§ **Directions for this task**
Starting with the line containing "mean Bader charge (Ca): 1.40 e" and going on through the line containing "mean Bader charge (Pd): -0.46 e", return the lines of the data below exactly, and only those.

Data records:
▼▼▼
DFT results

According to hybrid DFT (HSE06), a Si vacancy near the interface of SiO2 on Si(110) (1.0 Å into the Si from interface 1, at a site bonded to 1 O + 3 Si) (remark: one site in one model; includes a wider rearrangement of the stack; this method missed its lab check; includes rebonding) has a vertical level above valence band of Si (charge -1 to 0) of 0.71 eV, a relaxation energy after the vertical transition (charge -1 to 0) of 0.41 eV and a mass-weighted displacement ΔQ between the charge states (0/-1) of 13.2 amu^½ Å.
According to r2SCAN+U, Mo3La2O12 in C2/c, #15 (temperature: 900, carriers: electrons, doping: 19) has an effective polar optical phonon energy of 47 meV and a longitudinal modulus M passed to AMSET of 98 GPa.

At the DFT (r2SCAN) level, AlCd2AgSe4 in Pmn2_1, #31 (temperature: 300, carriers: holes, doping: 19) shows an effective polar optical phonon energy of 25 meV and a longitudinal modulus M passed to AMSET of 76 GPa.

At the DFT (r2SCAN) level, SnBe2GeAs4 in I-4, #82 (temperature: 900, carriers: electrons, doping: 19) shows an effective polar optical phonon energy of 31 meV and a longitudinal modulus M passed to AMSET of 140 GPa.

At the phonons at Γ and the response to a field (r2SCAN+rVV10) level, Bi2OSe2 in P4/nmm, #129 (temperature: 600, carriers: holes, doping: 19) shows an effective polar optical phonon energy of 21 meV.

At the phonons at Γ and the response to a field (r2SCAN) level, SnCa3Se4 in P4/mmm, #123 shows an effective polar optical phonon energy of 19 meV.

At the DFT (r2SCAN) level, stannite Cu2CdSiTe4 in I-42m (temperature: 600, carriers: electrons, doping: 19) shows an effective polar optical phonon energy of 19 meV and a longitudinal modulus M passed to AMSET of 85 GPa.

According to DFT (r2SCAN), Mg2Ge2As3P in C2, #5 (temperature: 900, carriers: electrons, doping: 19) has an effective polar optical phonon energy of 40 meV and a longitudinal modulus M passed to AMSET of 103 GPa.

At the phonons at Γ and the response to a field (r2SCAN+U) level, 2H-NiBaO3 shows an effective polar optical phonon energy of 30 meV.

First-principles data

Sc5B6 [R-3m] by DFT-r2SCAN => mass density 3.45 g/cc, atomization energy per atom 5.93 eV per atom, D(EF) 0.43 per eV per atom
trigonal Ag5HgSbO6 [P-31c] by r2SCAN+rVV10 => mass density 8.57 g/cc, E_hull (compound itself excluded from the hull) -9 meV atom⁻¹, atomization energy per atom 3.44 eV per atom, D(EF) 0.03 per eV per atom
trigonal Al2B [P-3m1] by DFT-r2SCAN => mass density 2.85 g/cc, atomization energy per atom 4.44 eV per atom, D(EF) 0.236 per eV per atom
orthorhombic LiBaYTe3 [Cmcm] by DFT-r2SCAN => mass density 5.22 g/cc, E_hull (compound itself excluded from the hull) -15 meV atom⁻¹, atomization energy per atom 4.17 eV per atom
tetragonal BS [I4/m] by DFT-r2SCAN => mass density 2.61 g/cc, E_hull (compound itself excluded from the hull) 44 meV atom⁻¹, atomization energy per atom 5.01 eV per atom
monoclinic Cs4Pb3F10 [Pc] by DFT-r2SCAN => mass density 5.66 g/cc, E_hull (compound itself excluded from the hull) 3 meV atom⁻¹, atomization energy per atom 3.90 eV per atom
monoclinic In2O2(C4O4) [C2/m] by r2SCAN+rVV10 => mass density 4.29 g/cc, E_hull (compound itself excluded from the hull) 365 meV atom⁻¹, atomization energy per atom 5.39 eV per atom
hP16-WB3 by DFT-r2SCAN => mass density 9.81 g/cc, E_hull (compound itself excluded from the hull) 11 meV atom⁻¹, atomization energy per atom 6.94 eV per atom, D(EF) 0.06 per eV per atom
SmAuBi2 [P4/nmm] by r2SCAN+rVV10 => mass density 12.10 g/cc, E_hull (compound itself excluded from the hull) 55 meV atom⁻¹, D(EF) 0.35 per eV per atom
trigonal TlP2N3F2 [P321] by DFT-r2SCAN => mass density 5.22 g/cc, E_hull (compound itself excluded from the hull) 1 meV atom⁻¹, atomization energy per atom 4.33 eV per atom
hexagonal Li2Cu3Al [P-62m] by DFT-r2SCAN => mass density 5.12 g/cc, atomization energy per atom 3.12 eV per atom, D(EF) 0.302 per eV per atom
Li2ScRhSi2 [P-1] by DFT-r2SCAN => mass density 4.08 g/cc, E_hull (compound itself excluded from the hull) 128 meV atom⁻¹, atomization energy per atom 4.26 eV per atom, D(EF) 0.40 per eV per atom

Calculated properties

NO2 [Im-3] | LDA | wavenumber of the lowest-lying optical phonon at the Brillouin zone centre (negative if imaginary) 76.16 cm-1
HfAuIn [F-43m] | GGA-PBEsol (remark: doubtful) | static relative permittivity 24.3
MgGa2SnN4 [I-42m] | HSE | calculated lowest direct band-gap energy E_dir 2.437 eV | direction-averaged hole mass mh (harmonic mean) 0.433 m_0 | arithmetic mean of the Voigt and Reuss shear moduli 86.11 GPa | Young's modulus E in the Hill approximation 220.2 GPa | C11 225.1 GPa | C12 133.3 GPa
In-Sn compound InSn [P-1] | r²SCAN | density of electronic states g(E) within roughly 0.2 eV on either side of the Fermi level 0.466 states/eV per atom | mean Fermi velocity ⟨vF⟩ 13.33 10⁵ m/s | direction-averaged Drude plasma frequency 10.25 eV | orientation-averaged ρλ product 7.127 10⁻¹⁶ Ω m²
Ni-Li compound NiLi3 [P4/mmm] | GGA-PBEsol | wavenumber of the lowest-lying optical phonon at the Brillouin zone centre (negative if imaginary) 100.9 cm-1
YAs2P [Pm] | PET-OMat-S (machine-learned potential) | wavenumber of the lowest-lying optical phonon at the Brillouin zone centre (negative if imaginary) 75.78 cm-1
Sr-Ca-Au-Zn compound SrCaAu2Zn [Imm2] | AM05 | V/N 24.1 Å³ per atom
CdLiPTe4 [I-4] | r²SCAN | wavenumber of the lowest-lying optical phonon at the Brillouin zone centre (negative if imaginary) 27.52 cm-1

Computed values

## hexagonal Ca<sub>3</sub>Ag<sub>3</sub>SiP<sub>2</sub> in No. 189
r²SCAN results
mean Bader charge (Ca): 1.40 e
mean Bader charge (Ag): -0.24 e
mean Bader charge (Si): -0.58 e
mean Bader charge (P): -1.46 e

## Nb3Te4 in P63/m
r2SCAN+rVV10 results
mean Bader charge (Nb): 0.98 e
mean Bader charge (Te): -0.74 e

## Mg2Pd4Pt2P in I4/mmm
r²SCAN results
mean Bader charge (Mg): 1.64 e
mean Bader charge (Pd): -0.46 e
mean Bader charge (Pt): -0.93 e
mean Bader charge (P): 0.45 e

## tetragonal Ba<sub>2</sub>Ti<sub>2</sub>Fe<sub>2</sub>As<sub>4</sub>O in No. 139
r²SCAN results
mean Bader charge (Ba): 1.35 e
mean Bader charge (Ti): 1.56 e
mean Bader charge (Fe): 0.52 e
mean Bader charge (As): -1.37 e
mean Bader charge (O): -1.39 e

Simulation summary

HSE06 hybrid DFT predicts that tetragonal MgTi2Pt2 [P4/mbm, #127] has a DOS within ~0.2 eV of EF of 0.388 states/eV per atom. optB86b-vdW gives the (100) tetragonal YbNi2Si2 surface [I4/mmm, #139] (t_film = 7.8 Å) (remark: doubtful) a DOS within ~0.2 eV of EF of 0.501 states/eV per atom. DFT-LDA gives orthorhombic Ca2PtAu [Amm2, #38] a DOS within ~0.2 eV of EF of 0.351 states/eV per atom and a ⟨vF⟩ of 6.735 10⁵ m/s. HSE06 hybrid DFT predicts that the (100) tetragonal Ca2LaAu2 surface [P4/mbm, #127] (t_film = 11.8 Å) (remark: doubtful) has a DOS within ~0.2 eV of EF of 0.581 states/eV per atom.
First-principles data

non-crystalline InGaZnO4, In atom (bonded to 5 O; 3.59 Å from the defect) at an O vacancy (charge +2; the missing O was bonded to 2 In, 1 Ga and 1 Zn; nearest metals In at 2.3 Å, In at 2.3 Å, Zn at 2.5 Å, Ga at 2.9 Å and Ga at 3.2 Å); DFT (r2SCAN) (remark: not checked against measurements; a learned potential made the glass; without the cell's charged background, about 0.2 eV higher per unit of positive charge; with the core hole its sign may differ); ΔE_B(In 1s, initial state) with respect to the pristine-film In average: 0.17 eV; In 1s binding energy shift without final-state effects, relative to the same atom in the absence of the defect: 0.07 eV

First-principles data

dolomite-type BaB₂SnO₆ was studied in DFT-r2SCAN, where its density ρ equals 4.803 g/cc, its mean nearest-neighbour distance equals 1.578 Å, its lattice constant a equals 5.040 Å and its unit-cell parameter c equals 17.62 Å.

strontium stannate (Imma), biaxial ε$_∥$ = -4.5%, (001) plane | DFT-PBEsol | lowest ω$_{opt}$(Γ) (< 0 if imaginary): 104.3 cm^-1 | ⟨ε$_∞$⟩: 4.309 | static refractive index n(0) averaged over directions: 2.076
Cu$_3$Fe (Fm$\bar{3}$m) | MACE-MPA-0 (machine-learned potential) | lowest ω$_{opt}$(Γ) (< 0 if imaginary): 155.4 cm^-1
ordered ZnS$_{0.5}$Se$_{0.5}$ (P3m1) | DFT-PBE | lowest ω$_{opt}$(Γ) (< 0 if imaginary): 59.33 cm^-1 | ⟨ε$_∞$⟩: 6.495
GeSb$_2$S$_4$ (R3m) | r2SCAN+rVV10 | lowest ω$_{opt}$(Γ) (< 0 if imaginary): 40.98 cm^-1
Ti$_3$Sn (Fm$\bar{3}$m) | DFT-PBE | lowest ω$_{opt}$(Γ) (< 0 if imaginary): 152.6 cm^-1
trigonal tellurium | PBE+D3(BJ) | lowest ω$_{opt}$(Γ) (< 0 if imaginary): 82.26 cm^-1
CuAu-ordered copper indium sulfide (P$\bar{4}$m2), -2% [100] uniaxial strain | PET-OMAD-S (machine-learned potential) | lowest ω$_{opt}$(Γ) (< 0 if imaginary): 59.13 cm^-1
Li2VNbO6 (R3) | PET-OMAD-S (machine-learned potential) | lowest ω$_{opt}$(Γ) (< 0 if imaginary): 159.6 cm^-1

Calculated properties

Crystal; Symmetry; Method; Remark; Energy of formation [eV/atom]
orthorhombic TaGe; Cmcm; MS-B86bl; -; -0.10
orthorhombic Mo5CrV4; Amm2; r2SCAN; -; -0.08
Co2RhAl3; Cmmm; r²SCAN+rVV10; -; -0.72
rhombohedral RhNaCl6; R-3; r2SCAN; -; -0.85
trigonal HfNbC; P3m1; RPA@r²SCAN; -; -0.62
trigonal ordered GaTe0.125Se0.875; P3m1; rVV10; -; -0.52
tetragonal TiAu2Li2S4; I-42m; SG4; doubtful: it includes the strain energy of another functional's geometry; -0.80
WP4; C2/m; vdW-DF3-opt1; -; -0.22
hexagonal SbTeCl; P6_3mc; PET-OMAD-S+D3(BJ) (machine-learned potential); -; -0.47
monoclinic ordered VS1.5Se0.5; Pm; OFR2; doubtful: it includes the strain energy of another functional's geometry; -0.96
InAl2P2N; P3m1; PBEsol; -; -0.43
monoclinic Pb2Si2CGe3; Cm; HSE06; -; 0.46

Simulation summary

According to harmonic transition-state theory on rev-vdW-DF2, the elementary step CH3OH* + O* → CH3O* + OH* on Ru(10-11) (remark: this method missed its lab check on barriers) has a log10 of the forward rate constant in s⁻¹ (200 °C, per site at unit coverages) of 10.4, a log10 of the forward rate constant in s⁻¹ (300 °C, per site at unit coverages) of 10.6, a log10 of the forward rate constant in s⁻¹ (400 °C, per site at unit coverages) of 10.8 and a log10 of the backward rate constant in s⁻¹ (300 °C, per site at unit coverages) of 7.8.
According to r²SCAN+rVV10//rev-vdW-DF2, the reaction Ir(acac)3* → Ir(CH3C(O)CC(CH3)O)(acac)2* + H* on Ir(111) precovered with 23.6 B per nm² (1.61 nm² cell, acac: acetylacetonate) (remark: the same calculation in rev-vdW-DF2 missed its lab check on clean surfaces' barriers; the surface itself rearranges; the layer rearranges into a higher form than its reference, and a lower one may exist; the search may have missed a lower arrangement of the layer) has a reverse activation barrier from the separately adsorbed products of 4.87 eV.
At the LAK on r²SCAN geometries level, an O atom (bonded to 1 In and 2 Ga; 3.16 Å from the defect) at interstitial H (charge +1; as a hydroxyl; nearest metals Zn at 2.3 Å, Ga at 2.5 Å, In at 2.7 Å, Zn at 2.8 Å and Ga at 3.0 Å) in amorphous 1:2:1 indium-gallium-zinc oxide (remark: such values missed their lab check; a learned potential made the glass; includes a lasting rearrangement of the glass) shows a quadrupole coupling C_Q of ¹⁷O of 5.81 MHz.
At the r2SCAN meta-GGA level, an O atom (bonded to 1 In and 2 Ga; 2.77 Å from the defect) at interstitial H (charge +1; as a hydroxyl; nearest metals Ga at 2.4 Å, In at 2.5 Å, In at 2.7 Å, In at 2.9 Å and In at 3.0 Å) in amorphous InGaZnO4 (remark: not checked against measurements; a learned potential made the glass; without the cell's charged background, about 0.2 eV higher per unit of positive charge; with the core hole its sign may differ) shows an initial-state O 1s binding-energy shift (relative to its element's mean in the defect-free film) of 0.12 eV and an initial-state O 1s binding-energy shift (relative to the same atom without the defect) of 0.00 eV.
At the RPBE on rescaled r²SCAN geometries level, a self-supporting film (orientation (100), thickness 1.04 nm) of RuAl (ruthenium aluminide) (Pm-3m, cubic) (7 atomic layers, Al-terminated on both sides, ordered N adlayer of 5.6 atoms/nm² on the top surface) shows a density of states at the Fermi level (per atom of the conductor) of 0.303 states/(eV atom).
At the ωB97M-V//ωB97X-D3(BJ) level, the gas-phase protolysis RuCp2 + HI → RuCpI + CpH (remark: this method missed its lab check on transition metals' reaction enthalpies) shows a reaction enthalpy at 298 K of 176.7 kJ/mol, a Gibbs energy of reaction at 100 °C and 1 bar of 146.5 kJ/mol, a Gibbs energy of reaction at 200 °C and 1 bar of 139.1 kJ/mol, a Gibbs energy of reaction at 300 °C and 1 bar of 131.9 kJ/mol and a Gibbs energy of reaction at 400 °C and 1 bar of 124.9 kJ/mol.
According to harmonic transition-state theory on rev-vdW-DF2, the reaction RhCl* + H* → Rh* + HCl* on Si-terminated MnP-type RhSi(011) (axes b < a < c) (remark: this method missed its lab check on barriers) has a log10 of the forward rate constant in s⁻¹ (200 °C, per site at unit coverages) of -1.0, a log10 of the forward rate constant in s⁻¹ (300 °C, per site at unit coverages) of 1.7, a log10 of the forward rate constant in s⁻¹ (400 °C, per site at unit coverages) of 3.5 and a log10 of the backward rate constant in s⁻¹ (300 °C, per site at unit coverages) of 12.2.
According to HSE06 on r²SCAN+rVV10 geometries, a free-standing (0001) film of 6 cation layers cut from hexagonal (P-3m1) La2O3 (indexed on a 3.9 × 3.9 × 6.1 Å cell, bare) (remark: not checked against measurements; the k-mesh can miss a band edge) has an electron affinity (from the bulk band edge, mean of both faces) of 0.90 eV.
▲▲▲
§ **Exercise solution**
mean Bader charge (Ca): 1.40 e
mean Bader charge (Ag): -0.24 e
mean Bader charge (Si): -0.58 e
mean Bader charge (P): -1.46 e

## Nb3Te4 in P63/m
r2SCAN+rVV10 results
mean Bader charge (Nb): 0.98 e
mean Bader charge (Te): -0.74 e

## Mg2Pd4Pt2P in I4/mmm
r²SCAN results
mean Bader charge (Mg): 1.64 e
mean Bader charge (Pd): -0.46 e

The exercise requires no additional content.